_GOAL OF THE EXERCISE_
Using the listing below, please gather every line containing the word "type".
━━━━━━━━━━━━━━━━━━━━
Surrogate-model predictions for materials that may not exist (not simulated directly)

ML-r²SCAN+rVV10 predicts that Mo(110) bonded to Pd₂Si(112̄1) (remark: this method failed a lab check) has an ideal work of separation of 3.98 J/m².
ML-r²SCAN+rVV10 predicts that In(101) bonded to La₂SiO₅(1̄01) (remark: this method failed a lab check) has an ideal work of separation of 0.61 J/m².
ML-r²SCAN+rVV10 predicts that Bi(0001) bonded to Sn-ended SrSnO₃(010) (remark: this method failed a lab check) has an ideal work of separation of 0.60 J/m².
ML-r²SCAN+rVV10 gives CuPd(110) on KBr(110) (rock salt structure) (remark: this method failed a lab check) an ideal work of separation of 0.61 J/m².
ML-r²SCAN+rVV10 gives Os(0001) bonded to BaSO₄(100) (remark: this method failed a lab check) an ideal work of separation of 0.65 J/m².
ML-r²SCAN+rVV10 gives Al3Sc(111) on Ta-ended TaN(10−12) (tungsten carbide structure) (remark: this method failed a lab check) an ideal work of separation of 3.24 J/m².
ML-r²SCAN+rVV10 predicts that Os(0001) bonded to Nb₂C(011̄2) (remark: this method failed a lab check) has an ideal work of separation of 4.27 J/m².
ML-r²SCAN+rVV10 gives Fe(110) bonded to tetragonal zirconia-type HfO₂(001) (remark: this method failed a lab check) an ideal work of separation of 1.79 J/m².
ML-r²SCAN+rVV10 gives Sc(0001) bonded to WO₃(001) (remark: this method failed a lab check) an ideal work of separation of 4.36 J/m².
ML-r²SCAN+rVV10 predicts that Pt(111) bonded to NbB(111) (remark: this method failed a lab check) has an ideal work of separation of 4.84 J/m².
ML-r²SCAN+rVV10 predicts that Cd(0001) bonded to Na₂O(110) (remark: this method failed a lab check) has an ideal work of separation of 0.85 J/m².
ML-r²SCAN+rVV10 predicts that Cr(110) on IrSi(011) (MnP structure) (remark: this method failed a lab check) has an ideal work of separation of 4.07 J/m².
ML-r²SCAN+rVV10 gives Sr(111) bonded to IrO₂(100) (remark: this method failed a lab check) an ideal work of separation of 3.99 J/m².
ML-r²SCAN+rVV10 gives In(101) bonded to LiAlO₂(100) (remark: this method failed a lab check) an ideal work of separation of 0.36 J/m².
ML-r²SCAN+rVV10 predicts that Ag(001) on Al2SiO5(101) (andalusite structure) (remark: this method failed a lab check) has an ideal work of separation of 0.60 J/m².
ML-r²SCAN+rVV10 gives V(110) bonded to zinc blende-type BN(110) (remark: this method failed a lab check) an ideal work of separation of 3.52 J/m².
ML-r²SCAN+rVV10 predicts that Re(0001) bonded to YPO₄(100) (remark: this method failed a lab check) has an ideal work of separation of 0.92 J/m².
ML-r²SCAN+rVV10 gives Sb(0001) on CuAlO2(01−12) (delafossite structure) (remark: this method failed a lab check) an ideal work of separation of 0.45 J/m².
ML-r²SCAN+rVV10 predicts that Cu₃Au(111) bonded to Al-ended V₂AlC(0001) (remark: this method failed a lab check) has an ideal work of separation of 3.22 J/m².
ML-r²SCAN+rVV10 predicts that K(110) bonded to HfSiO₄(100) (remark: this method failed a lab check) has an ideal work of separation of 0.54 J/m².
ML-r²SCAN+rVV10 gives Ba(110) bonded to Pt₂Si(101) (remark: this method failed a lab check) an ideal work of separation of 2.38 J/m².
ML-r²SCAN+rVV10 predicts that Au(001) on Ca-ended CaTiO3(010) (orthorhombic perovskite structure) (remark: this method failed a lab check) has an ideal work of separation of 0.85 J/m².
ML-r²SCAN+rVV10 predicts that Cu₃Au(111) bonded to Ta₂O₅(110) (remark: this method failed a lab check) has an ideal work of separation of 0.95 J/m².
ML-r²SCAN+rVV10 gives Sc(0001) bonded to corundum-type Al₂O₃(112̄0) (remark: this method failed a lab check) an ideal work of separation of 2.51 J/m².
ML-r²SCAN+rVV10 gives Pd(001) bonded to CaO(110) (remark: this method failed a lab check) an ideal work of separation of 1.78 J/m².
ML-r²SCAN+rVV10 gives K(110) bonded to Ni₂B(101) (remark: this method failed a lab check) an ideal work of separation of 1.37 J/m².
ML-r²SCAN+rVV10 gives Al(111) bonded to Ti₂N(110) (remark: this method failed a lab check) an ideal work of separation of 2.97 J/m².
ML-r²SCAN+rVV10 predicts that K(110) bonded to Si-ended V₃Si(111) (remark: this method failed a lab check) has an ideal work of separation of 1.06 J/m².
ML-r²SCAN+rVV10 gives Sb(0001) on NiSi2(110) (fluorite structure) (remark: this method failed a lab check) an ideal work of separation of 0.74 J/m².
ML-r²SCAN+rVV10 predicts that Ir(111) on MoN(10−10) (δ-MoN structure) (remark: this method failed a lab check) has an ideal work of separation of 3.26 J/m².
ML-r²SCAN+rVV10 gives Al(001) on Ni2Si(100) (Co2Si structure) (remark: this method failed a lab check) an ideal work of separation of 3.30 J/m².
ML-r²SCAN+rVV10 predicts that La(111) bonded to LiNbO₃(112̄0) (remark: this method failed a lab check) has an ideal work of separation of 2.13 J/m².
━━━━━━━━━━━━━━━━━━━━
_EXERCISE RESPONSE_
ML-r²SCAN+rVV10 gives Fe(110) bonded to tetragonal zirconia-type HfO₂(001) (remark: this method failed a lab check) an ideal work of separation of 1.79 J/m².
ML-r²SCAN+rVV10 gives V(110) bonded to zinc blende-type BN(110) (remark: this method failed a lab check) an ideal work of separation of 3.52 J/m².
ML-r²SCAN+rVV10 gives Sc(0001) bonded to corundum-type Al₂O₃(112̄0) (remark: this method failed a lab check) an ideal work of separation of 2.51 J/m².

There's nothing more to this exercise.